**Assignment**
Each line below with the string "slab" should be copied.

**Records to process**

Relaxed surfaces of S3AlGa (P-3m1)

Miller indices refer to the conventional cell with roughly a = 3.5 Å, c = 17.6 Å. A slab's termination, or an adsorbate's site, needn't be the most stable one. Unless it was free, the lattice is the bulk crystal's, which may come from another functional.

A (0001) slab (2 Al, 2 Ga and 6 S atoms), relaxed in r2SCAN+rVV10:
10
Lattice="3.5682 0 0 -1.7841 3.0901 0 0 0 28.8262" pbc="T T F"
S 0 2.06 6.97
Al 0 0 8.069
S 1.784 1.03 9.566
Ga 1.784 1.03 11.756
S 0 2.06 12.806
S 1.784 1.03 16.021
Ga 0 2.06 17.07
S 0 2.06 19.26
Al 0 0 20.757
S 1.784 1.03 21.856

A (0001) slab (4 Al, 4 Ga and 12 S atoms), relaxed in r2SCAN+rVV10 with the first 10 atoms held:
20
Lattice="3.5682 0 0 -1.7841 3.0901 0 0 0 46.9097" pbc="T T F"
S 1.784 1.03 16.021
Ga 0 2.06 17.07
S 0 2.06 19.26
Al 0 0 20.757
S 1.784 1.03 21.856
S 0 2.06 25.053
Al 0 0 26.153
S 1.784 1.03 27.649
Ga 1.784 1.03 29.84
S 0 2.06 30.889
S 0 2.06 6.97
Al 0 0 8.069
S 1.784 1.03 9.566
Ga 1.784 1.03 11.756
S 0 2.06 12.806
S 1.784 1.03 34.104
Ga 0 2.06 35.153
S 0 2.06 37.344
Al 0 0 38.84
S 1.784 1.03 39.94

Relaxed structures from a DFT study of the recoil ejection of H from the surface of Si(111), with one H on each top Si atom

They can include metastable forms, forms that only their symmetry keeps from distorting, and reference structures, such as a clean host or a free molecule. Many lattices were held, and may come from another functional. Learned potentials proposed many of the starting structures, and made any amorphous part.

A slab (18 H and 54 Si atoms), relaxed in r2SCAN with the first 27 atoms held:
72
Lattice="11.531 0 0 -5.7655 9.9861 0 0 0 24" pbc="T T F"
H 1.922 1.11 2
H 5.766 1.11 2
H 9.609 1.11 2
H 0 4.438 2
H 3.844 4.438 2
H 7.687 4.438 2
H -1.922 7.767 2
H 1.922 7.767 2
H 5.766 7.767 2
Si 1.922 1.11 3.496
Si 5.766 1.11 3.496
Si 9.609 1.11 3.496
Si 0 4.438 3.496
Si 3.844 4.438 3.496
Si 7.687 4.438 3.496
Si -1.922 7.767 3.496
Si 1.922 7.767 3.496
Si 5.766 7.767 3.496
Si 0 0 4.28
Si 3.844 0 4.28
Si 7.687 0 4.28
Si -1.922 3.329 4.28
Si 1.922 3.329 4.28
Si 5.766 3.329 4.28
Si -3.844 6.657 4.28
Si 0 6.657 4.28
Si 3.844 6.657 4.28
Si 0 0 6.629
Si 3.843 0 6.629
Si 7.687 0 6.629
Si -1.922 3.329 6.629
Si 1.922 3.329 6.629
Si 5.765 3.329 6.629
Si -3.844 6.657 6.629
Si 0 6.657 6.629
Si 3.843 6.657 6.629
Si 0 2.219 7.415
Si 3.844 2.219 7.415
Si 7.687 2.219 7.415
Si -1.922 5.548 7.416
Si 1.922 5.548 7.415
Si 5.765 5.548 7.415
Si -3.844 8.877 7.415
Si 0 8.877 7.415
Si 3.843 8.877 7.416
Si 0 2.219 9.766
Si 3.844 2.219 9.767
Si 7.687 2.219 9.766
Si -1.923 5.548 9.767
Si 1.922 5.548 9.767
Si 5.765 5.548 9.766
Si -3.844 8.877 9.766
Si 0 8.876 9.766
Si 3.844 8.877 9.767
Si 1.921 1.11 10.528
Si 5.765 1.109 10.528
Si 9.609 1.11 10.528
Si 0 4.438 10.528
Si 3.843 4.439 10.528
Si 7.686 4.438 10.528
Si -1.922 7.767 10.528
Si 1.922 7.767 10.528
Si 5.765 7.767 10.528
H 1.921 1.11 12.024
H 5.766 1.108 12.023
H 9.609 1.11 12.024
H 0 4.437 12.024
H 3.844 4.439 12.023
H 7.685 4.438 12.023
H -1.922 7.768 12.024
H 1.921 7.767 12.023
H 5.766 7.766 12.023

Relaxed crystal structures

ErSF (P63mc), relaxed in PBE:
{"group": "P6_3mc", "cell": {"a": 3.978, "c": 16.806}, "sites": [["Er", "2a", 0, 0, 0], ["Er", "2b", "1/3", "2/3", 0.2502], ["S", "2b", "1/3", "2/3", 0.0869], ["S", "2b", "1/3", "2/3", 0.414], ["F", "2a", 0, 0, 0.2719], ["F", "2b", "2/3", "1/3", 0.2294]]}

LuSF (P63mc), relaxed in PBE:
{"group": "P6_3mc", "cell": {"a": 3.954, "c": 16.622}, "sites": [["Lu", "2a", 0, 0, 0], ["Lu", "2b", "1/3", "2/3", 0.2502], ["S", "2b", "1/3", "2/3", 0.0867], ["S", "2b", "1/3", "2/3", 0.4142], ["F", "2a", 0, 0, 0.2726], ["F", "2b", "2/3", "1/3", 0.2285]]}

SmLuS2F2 (P63mc), relaxed in PBE:
{"group": "P6_3mc", "cell": {"a": 4.042, "c": 16.985}, "sites": [["Lu", "2a", 0, 0, 0], ["Sm", "2b", "1/3", "2/3", 0.2502], ["S", "2b", "1/3", "2/3", 0.0829], ["S", "2b", "1/3", "2/3", 0.4182], ["F", "2a", 0, 0, 0.2761], ["F", "2b", "2/3", "1/3", 0.2253]]}

ErSF (Pnma), relaxed in PBE:
{"group": "Pnma", "cell": {"a": 9.493, "b": 4.021, "c": 6.11}, "sites": [["Er", "4c", 0.0846, 0.25, 0.2412], ["S", "4c", 0.3379, 0.25, 0.0367], ["F", "4c", 0.9582, 0.25, 0.9126]]}

CaSm2S2F4 (I4/mmm), relaxed in PBE:
{"group": "I4/mmm", "cell": {"a": 3.891, "c": 19.381}, "sites": [["Ca", "2a", 0, 0, 0], ["Sm", "4e", 0, 0, 0.3468], ["S", "4e", 0, 0, 0.198], ["F", "8g", 0, 0.5, 0.0703]]}

LuSF (Cmcm), relaxed in PBE:
{"group": "Cmcm", "cell": {"a": 5.246, "b": 11.362, "c": 3.993}, "sites": [["Lu", "4c", 0, 0.1488, 0.25], ["S", "4c", 0, 0.679, 0.25], ["F", "4c", 0, 0.9423, 0.25]]}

**Output of the task**
Miller indices refer to the conventional cell with roughly a = 3.5 Å, c = 17.6 Å. A slab's termination, or an adsorbate's site, needn't be the most stable one. Unless it was free, the lattice is the bulk crystal's, which may come from another functional.
A (0001) slab (2 Al, 2 Ga and 6 S atoms), relaxed in r2SCAN+rVV10:
A (0001) slab (4 Al, 4 Ga and 12 S atoms), relaxed in r2SCAN+rVV10 with the first 10 atoms held:
A slab (18 H and 54 Si atoms), relaxed in r2SCAN with the first 27 atoms held:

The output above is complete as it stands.